▶ _WHAT THE TASK REQUIRES_:
The response must consist of the complete listing below, reproduced without alteration.

▶ _RECORD EXTRACTS_:

▬▬▬▬▬▬▬▬▬▬

compound & symmetry & case & theory & average volume per atom [Å3/atom] \\
\hline
TaTiO$_{4}$ & P2$_{1}$2$_{1}$2 & - & SevenNet-0 (machine-learned potential) & 11 \\
ordered Sn$_{2}$Se$_{2.5}$S$_{0.5}$ & C2/m & - & r²SCAN & 28 \\
CdGeTeO$_{6}$ & P312 & - & PBEsol & 12 \\
Ir$_{5}$WTi$_{3}$Ta$_{3}$ & Cmm2 & P = 5 GPa & HSE06 & 15 \\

▬▬▬▬▬▬▬▬▬▬

▶ _SOLVED EXERCISE_:
compound & symmetry & case & theory & average volume per atom [Å3/atom] \\
\hline
TaTiO$_{4}$ & P2$_{1}$2$_{1}$2 & - & SevenNet-0 (machine-learned potential) & 11 \\
ordered Sn$_{2}$Se$_{2.5}$S$_{0.5}$ & C2/m & - & r²SCAN & 28 \\
CdGeTeO$_{6}$ & P312 & - & PBEsol & 12 \\
Ir$_{5}$WTi$_{3}$Ta$_{3}$ & Cmm2 & P = 5 GPa & HSE06 & 15 \\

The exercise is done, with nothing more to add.